• [TO DO]
Retype the records exactly, including every line.

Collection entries

#####

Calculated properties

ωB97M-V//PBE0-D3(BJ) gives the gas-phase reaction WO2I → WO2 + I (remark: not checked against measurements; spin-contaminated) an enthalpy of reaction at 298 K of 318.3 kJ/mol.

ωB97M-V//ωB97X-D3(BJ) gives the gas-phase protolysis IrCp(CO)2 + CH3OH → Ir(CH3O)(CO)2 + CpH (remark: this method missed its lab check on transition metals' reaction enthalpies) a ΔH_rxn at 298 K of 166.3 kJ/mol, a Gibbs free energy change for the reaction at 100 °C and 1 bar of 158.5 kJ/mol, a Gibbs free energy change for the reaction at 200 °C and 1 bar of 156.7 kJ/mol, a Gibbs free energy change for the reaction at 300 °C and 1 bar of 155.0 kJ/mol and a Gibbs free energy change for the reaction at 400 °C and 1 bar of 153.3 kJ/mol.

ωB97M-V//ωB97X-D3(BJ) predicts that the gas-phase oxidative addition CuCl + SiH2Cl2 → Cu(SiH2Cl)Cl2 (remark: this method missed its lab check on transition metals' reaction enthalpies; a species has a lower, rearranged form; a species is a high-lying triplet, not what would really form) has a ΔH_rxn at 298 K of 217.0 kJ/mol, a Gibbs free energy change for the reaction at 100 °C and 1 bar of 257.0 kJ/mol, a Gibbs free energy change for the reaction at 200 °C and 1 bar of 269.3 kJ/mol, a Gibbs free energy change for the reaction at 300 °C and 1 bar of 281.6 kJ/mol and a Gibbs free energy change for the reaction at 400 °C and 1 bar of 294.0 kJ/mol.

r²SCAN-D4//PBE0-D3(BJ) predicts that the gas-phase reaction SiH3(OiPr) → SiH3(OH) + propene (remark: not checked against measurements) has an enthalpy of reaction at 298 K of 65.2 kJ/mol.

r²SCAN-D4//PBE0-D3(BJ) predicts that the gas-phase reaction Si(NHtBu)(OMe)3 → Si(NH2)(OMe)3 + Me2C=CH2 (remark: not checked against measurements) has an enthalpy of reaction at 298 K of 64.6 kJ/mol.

#####

• [ANSWER TO THIS EXERCISE]
Calculated properties

ωB97M-V//PBE0-D3(BJ) gives the gas-phase reaction WO2I → WO2 + I (remark: not checked against measurements; spin-contaminated) an enthalpy of reaction at 298 K of 318.3 kJ/mol.

ωB97M-V//ωB97X-D3(BJ) gives the gas-phase protolysis IrCp(CO)2 + CH3OH → Ir(CH3O)(CO)2 + CpH (remark: this method missed its lab check on transition metals' reaction enthalpies) a ΔH_rxn at 298 K of 166.3 kJ/mol, a Gibbs free energy change for the reaction at 100 °C and 1 bar of 158.5 kJ/mol, a Gibbs free energy change for the reaction at 200 °C and 1 bar of 156.7 kJ/mol, a Gibbs free energy change for the reaction at 300 °C and 1 bar of 155.0 kJ/mol and a Gibbs free energy change for the reaction at 400 °C and 1 bar of 153.3 kJ/mol.

ωB97M-V//ωB97X-D3(BJ) predicts that the gas-phase oxidative addition CuCl + SiH2Cl2 → Cu(SiH2Cl)Cl2 (remark: this method missed its lab check on transition metals' reaction enthalpies; a species has a lower, rearranged form; a species is a high-lying triplet, not what would really form) has a ΔH_rxn at 298 K of 217.0 kJ/mol, a Gibbs free energy change for the reaction at 100 °C and 1 bar of 257.0 kJ/mol, a Gibbs free energy change for the reaction at 200 °C and 1 bar of 269.3 kJ/mol, a Gibbs free energy change for the reaction at 300 °C and 1 bar of 281.6 kJ/mol and a Gibbs free energy change for the reaction at 400 °C and 1 bar of 294.0 kJ/mol.

r²SCAN-D4//PBE0-D3(BJ) predicts that the gas-phase reaction SiH3(OiPr) → SiH3(OH) + propene (remark: not checked against measurements) has an enthalpy of reaction at 298 K of 65.2 kJ/mol.

r²SCAN-D4//PBE0-D3(BJ) predicts that the gas-phase reaction Si(NHtBu)(OMe)3 → Si(NH2)(OMe)3 + Me2C=CH2 (remark: not checked against measurements) has an enthalpy of reaction at 298 K of 64.6 kJ/mol.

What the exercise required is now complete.